## Required work
Retype word for word the lines of the data below, from the first to the one bearing "Q: What does an", with that one included.

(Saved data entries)

Task: estimate the ML-r2SCANh result for triclinic As4Be8Ge7Sb12Sn in P1.
Answer: predicted energy gap 0.76 eV

Q: What does ML-r2SCAN+rVV10 give for amorphous Sb61Se27Te12 (remark: a learned potential made the glass)?
A: The E is 25.3 GPa.

Q: What does an ML model of a dielectric-dependent hybrid + spin-orbit coupling give for the La0.5Bi0.5Sc0.5In0.5O3/LaSc0.5Lu0.5O3 heterojunction, (001) orientation, at the in-plane lattice constant of GdScO3 (remark: this method failed a lab check)?
A: The valence band offset of La0.5Bi0.5Sc0.5In0.5O3 with respect to LaSc0.5Lu0.5O3 is 0.39 eV.

Task: estimate the ML-HSE06 result for orthorhombic CCaN3Sc in C222.
Answer: predicted energy gap 2.99 eV

Q: What does ML-r2SCAN give for a-Ga0.41Ge0.3S0.2Te0.09 (remark: a learned potential made the glass)?
A: The static relative permittivity is 18.4.

Q: What does ML-HSE06 give for orthorhombic Cu2Li4O6S3Sn3 in Cmm2?
A: The predicted energy gap is 1.67 eV.

Task: estimate the ML-r2SCAN+rVV10 result for amorphous Li78Nb22 oxide (remark: a learned potential made the glass).
Answer: density 3.41 g cm⁻³

Task: estimate the ML-r2SCAN result for Mo2SiCu in P4/mmm.
Answer: predicted energy gap 0.00 eV

Task: estimate the ML-r2SCAN result for rhombohedral O4SeTl in R-3.
Answer: CBM effective mass 0.73 m_e

Q: What does ML-r2SCAN give for amorphous tantalum silicon oxynitride (Ta0.58Si0.42O1.5N0.527) (remark: a learned potential made the glass)?
A: The E_form is -2.35 eV per atom.

Task: estimate the ML-r2SCAN result for KGa3PO4F7 in P1.
Answer: effective hole mass 9.2 m_e

Q: What does ML-r2SCAN give for the (110) surface of Ba2PdSbO6 in Fm-3m?
A: The E_surf is 0.98 J/m2.

Task: estimate the ML-HSE06 result for a Sb-for-Sn substitution in tetragonal Ag2BeSe4Sn in I-4 (remark: further charges may be stable).
Answer: (+/0) donor level above the valence band 0.91 eV

Task: estimate the ML-r2SCAN+rVV10 result for the (118) surface of NiZn2In7 in I4/mmm.
Answer: E_surf 0.72 J/m2

Task: estimate the ML model of a dielectric-dependent hybrid + spin-orbit coupling result for the β-Ga2O3/β-Al0.5In0.5GaO3 heterojunction, (010) orientation, at the in-plane lattice constant of β-Al0.75Ga1.25O3 (remark: this method failed a lab check).
Answer: valence band offset of β-Ga2O3 with respect to β-Al0.5In0.5GaO3 -0.28 eV

Q: What does ML-r2SCAN give for cubic Au2GaSn in Fm-3m?
A: The predicted energy gap is 0.00 eV.

Task: estimate the ML-r2SCAN result for the Ba–Ca antisite pair in monoclinic Ba2CaIrO6 in C2/m (charge: 0).
Answer: defect formation energy E_form of a closely spaced antisite pair 2.75 eV

Task: estimate the ML-r2SCAN result for cubic La7PdZn4 in I-43m.
Answer: formation energy from the elements -0.33 eV per atom

Q: What does ML-r2SCAN+rVV10 with HSE06 band edges give for interstitial Pd in PdGeS3 in C2/m (in the growth that favours it most) (remark: further charges may be stable)?
A: The defect formation energy E^f for a mid-gap Fermi level is 1.28 eV.

Task: estimate the ML-r2SCAN+U+rVV10 result for monoclinic FeO9Sr5(100) surface in P2/m.
Answer: E_surf 0.75 J/m2

Task: estimate the ML model of the study of a defect (r2SCAN+rVV10, against HSE06's band edges) result for interstitial Co in AgCuInGaTe4 in I-4 (remark: further charges may be stable).
Answer: defect formation energy at mid-gap under the most favorable growth conditions 1.90 eV

Q: What does ML-r2SCAN give for Fe0.75W0.14Zr0.11 metallic glass (remark: a learned potential made the glass; the modulus is about 15% above a fully relaxed glass's)?
A: The E is 139 GPa.

Task: estimate the ML-r2SCAN result for orthorhombic Cr2N11W8 in Cmmm.
Answer: formation energy from the elements -0.48 eV per atom

Task: estimate the ML-r2SCAN+rVV10 with HSE06 band edges result for the monoclinic La2SiO5 (100)/tetragonal BaTe3 (001) heterojunction.
Answer: valence band offset of La2SiO5 with respect to BaTe3 -0.97 eV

## Solved problem
Task: estimate the ML-r2SCANh result for triclinic As4Be8Ge7Sb12Sn in P1.
Answer: predicted energy gap 0.76 eV

Q: What does ML-r2SCAN+rVV10 give for amorphous Sb61Se27Te12 (remark: a learned potential made the glass)?
A: The E is 25.3 GPa.

Q: What does an ML model of a dielectric-dependent hybrid + spin-orbit coupling give for the La0.5Bi0.5Sc0.5In0.5O3/LaSc0.5Lu0.5O3 heterojunction, (001) orientation, at the in-plane lattice constant of GdScO3 (remark: this method failed a lab check)?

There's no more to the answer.